- **About this exercise**:
Would you please retype the records that follow, word for word?

- **Recorded data**:

------------------------------------------------------------

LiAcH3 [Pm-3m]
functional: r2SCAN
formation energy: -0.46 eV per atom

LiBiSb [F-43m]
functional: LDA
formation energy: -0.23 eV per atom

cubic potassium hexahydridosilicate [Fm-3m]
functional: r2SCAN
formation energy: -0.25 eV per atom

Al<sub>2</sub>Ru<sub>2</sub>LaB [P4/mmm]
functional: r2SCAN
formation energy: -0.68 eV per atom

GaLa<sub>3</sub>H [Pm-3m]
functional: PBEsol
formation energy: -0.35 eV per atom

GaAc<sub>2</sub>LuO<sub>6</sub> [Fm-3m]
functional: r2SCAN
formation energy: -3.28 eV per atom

------------------------------------------------------------

- **Result**:
LiAcH3 [Pm-3m]
functional: r2SCAN
formation energy: -0.46 eV per atom

LiBiSb [F-43m]
functional: LDA
formation energy: -0.23 eV per atom

cubic potassium hexahydridosilicate [Fm-3m]
functional: r2SCAN
formation energy: -0.25 eV per atom

Al<sub>2</sub>Ru<sub>2</sub>LaB [P4/mmm]
functional: r2SCAN
formation energy: -0.68 eV per atom

GaLa<sub>3</sub>H [Pm-3m]
functional: PBEsol
formation energy: -0.35 eV per atom

GaAc<sub>2</sub>LuO<sub>6</sub> [Fm-3m]
functional: r2SCAN
formation energy: -3.28 eV per atom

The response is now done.